=== YOUR TASK ===
Please report the number of lines in the entries below that contain "r²SCAN", with nothing added.
** INPUT FOR THIS TASK follows **
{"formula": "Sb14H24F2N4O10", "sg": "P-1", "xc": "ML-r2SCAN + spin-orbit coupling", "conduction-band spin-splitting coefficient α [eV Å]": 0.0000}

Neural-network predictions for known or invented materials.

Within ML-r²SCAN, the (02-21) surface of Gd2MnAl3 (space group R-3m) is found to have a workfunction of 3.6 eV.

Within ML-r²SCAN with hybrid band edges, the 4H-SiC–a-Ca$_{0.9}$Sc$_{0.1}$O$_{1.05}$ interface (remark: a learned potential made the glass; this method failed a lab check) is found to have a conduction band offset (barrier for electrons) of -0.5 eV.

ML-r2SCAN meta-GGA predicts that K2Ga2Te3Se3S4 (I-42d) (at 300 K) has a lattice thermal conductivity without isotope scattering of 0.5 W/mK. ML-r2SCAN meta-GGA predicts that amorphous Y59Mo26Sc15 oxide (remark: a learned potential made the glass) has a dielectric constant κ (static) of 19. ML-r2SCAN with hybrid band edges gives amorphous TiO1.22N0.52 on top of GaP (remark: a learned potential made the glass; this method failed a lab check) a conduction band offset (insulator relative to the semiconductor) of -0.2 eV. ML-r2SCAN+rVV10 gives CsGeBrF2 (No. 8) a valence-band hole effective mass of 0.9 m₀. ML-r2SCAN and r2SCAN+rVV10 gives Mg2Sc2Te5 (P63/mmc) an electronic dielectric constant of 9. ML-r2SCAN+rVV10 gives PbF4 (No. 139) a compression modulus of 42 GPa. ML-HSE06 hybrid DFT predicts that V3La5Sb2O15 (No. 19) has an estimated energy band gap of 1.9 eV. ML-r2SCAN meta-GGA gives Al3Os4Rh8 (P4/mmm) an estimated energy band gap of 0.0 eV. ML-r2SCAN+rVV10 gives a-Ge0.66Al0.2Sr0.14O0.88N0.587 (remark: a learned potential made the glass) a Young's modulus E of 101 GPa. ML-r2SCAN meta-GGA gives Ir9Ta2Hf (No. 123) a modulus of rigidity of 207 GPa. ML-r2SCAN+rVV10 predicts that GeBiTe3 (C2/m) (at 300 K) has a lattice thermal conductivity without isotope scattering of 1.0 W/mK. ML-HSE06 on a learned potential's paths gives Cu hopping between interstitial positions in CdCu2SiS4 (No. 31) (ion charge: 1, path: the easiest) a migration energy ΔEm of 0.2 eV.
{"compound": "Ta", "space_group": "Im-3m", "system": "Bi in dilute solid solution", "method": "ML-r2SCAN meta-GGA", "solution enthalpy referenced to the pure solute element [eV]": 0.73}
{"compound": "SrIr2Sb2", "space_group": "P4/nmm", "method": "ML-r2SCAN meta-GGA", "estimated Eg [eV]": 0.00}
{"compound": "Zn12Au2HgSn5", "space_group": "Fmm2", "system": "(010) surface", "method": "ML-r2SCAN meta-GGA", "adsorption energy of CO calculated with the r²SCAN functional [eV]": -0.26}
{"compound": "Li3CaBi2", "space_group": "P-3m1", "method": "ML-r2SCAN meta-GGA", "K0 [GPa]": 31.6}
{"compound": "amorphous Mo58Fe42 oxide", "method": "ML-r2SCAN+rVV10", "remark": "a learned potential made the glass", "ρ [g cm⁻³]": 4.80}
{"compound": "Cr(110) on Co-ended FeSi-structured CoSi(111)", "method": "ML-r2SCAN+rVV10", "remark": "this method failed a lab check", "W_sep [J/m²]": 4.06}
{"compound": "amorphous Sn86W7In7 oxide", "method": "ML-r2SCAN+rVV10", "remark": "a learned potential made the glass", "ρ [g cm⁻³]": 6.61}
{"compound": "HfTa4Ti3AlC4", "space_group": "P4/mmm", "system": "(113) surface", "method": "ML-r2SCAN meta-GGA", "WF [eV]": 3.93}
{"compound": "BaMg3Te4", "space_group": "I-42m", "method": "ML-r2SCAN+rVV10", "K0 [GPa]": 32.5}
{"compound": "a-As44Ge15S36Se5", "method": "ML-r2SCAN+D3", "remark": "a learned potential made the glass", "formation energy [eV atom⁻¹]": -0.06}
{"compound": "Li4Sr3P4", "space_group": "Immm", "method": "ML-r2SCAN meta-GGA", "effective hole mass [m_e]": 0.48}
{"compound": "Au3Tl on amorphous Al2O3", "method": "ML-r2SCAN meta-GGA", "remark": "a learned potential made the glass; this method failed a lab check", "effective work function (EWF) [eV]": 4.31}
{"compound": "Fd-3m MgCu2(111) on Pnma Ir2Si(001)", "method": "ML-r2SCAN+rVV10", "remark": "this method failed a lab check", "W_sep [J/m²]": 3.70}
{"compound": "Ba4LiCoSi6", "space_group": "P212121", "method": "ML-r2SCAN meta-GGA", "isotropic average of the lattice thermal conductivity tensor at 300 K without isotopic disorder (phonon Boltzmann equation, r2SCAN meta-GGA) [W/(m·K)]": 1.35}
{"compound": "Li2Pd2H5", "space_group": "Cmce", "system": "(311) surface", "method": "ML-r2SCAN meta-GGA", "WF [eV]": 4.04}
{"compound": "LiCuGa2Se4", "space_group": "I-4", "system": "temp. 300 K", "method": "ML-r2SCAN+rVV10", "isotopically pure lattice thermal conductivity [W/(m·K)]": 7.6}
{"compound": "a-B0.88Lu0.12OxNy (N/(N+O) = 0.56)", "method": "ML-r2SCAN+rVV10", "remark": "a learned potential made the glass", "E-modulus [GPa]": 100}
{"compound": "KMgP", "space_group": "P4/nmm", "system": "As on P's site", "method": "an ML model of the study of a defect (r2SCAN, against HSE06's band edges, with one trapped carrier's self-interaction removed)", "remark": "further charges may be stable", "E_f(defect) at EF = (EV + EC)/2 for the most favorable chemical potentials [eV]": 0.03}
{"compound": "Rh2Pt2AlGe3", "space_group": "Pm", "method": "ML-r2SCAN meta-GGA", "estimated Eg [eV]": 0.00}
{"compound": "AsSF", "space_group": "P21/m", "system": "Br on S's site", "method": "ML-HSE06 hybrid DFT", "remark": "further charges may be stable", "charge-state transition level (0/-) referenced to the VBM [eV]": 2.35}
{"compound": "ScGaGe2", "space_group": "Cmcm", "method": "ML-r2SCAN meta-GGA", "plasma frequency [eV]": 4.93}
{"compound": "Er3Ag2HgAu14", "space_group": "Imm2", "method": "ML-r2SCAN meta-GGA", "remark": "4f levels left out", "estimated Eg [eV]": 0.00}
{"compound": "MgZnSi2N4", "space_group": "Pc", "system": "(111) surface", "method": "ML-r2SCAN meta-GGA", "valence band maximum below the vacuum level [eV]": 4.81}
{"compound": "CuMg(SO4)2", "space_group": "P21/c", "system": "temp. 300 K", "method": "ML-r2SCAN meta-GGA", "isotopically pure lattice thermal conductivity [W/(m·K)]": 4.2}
** End of INPUT FOR THIS TASK **
=== ANSWER FOR THE TASK ===
3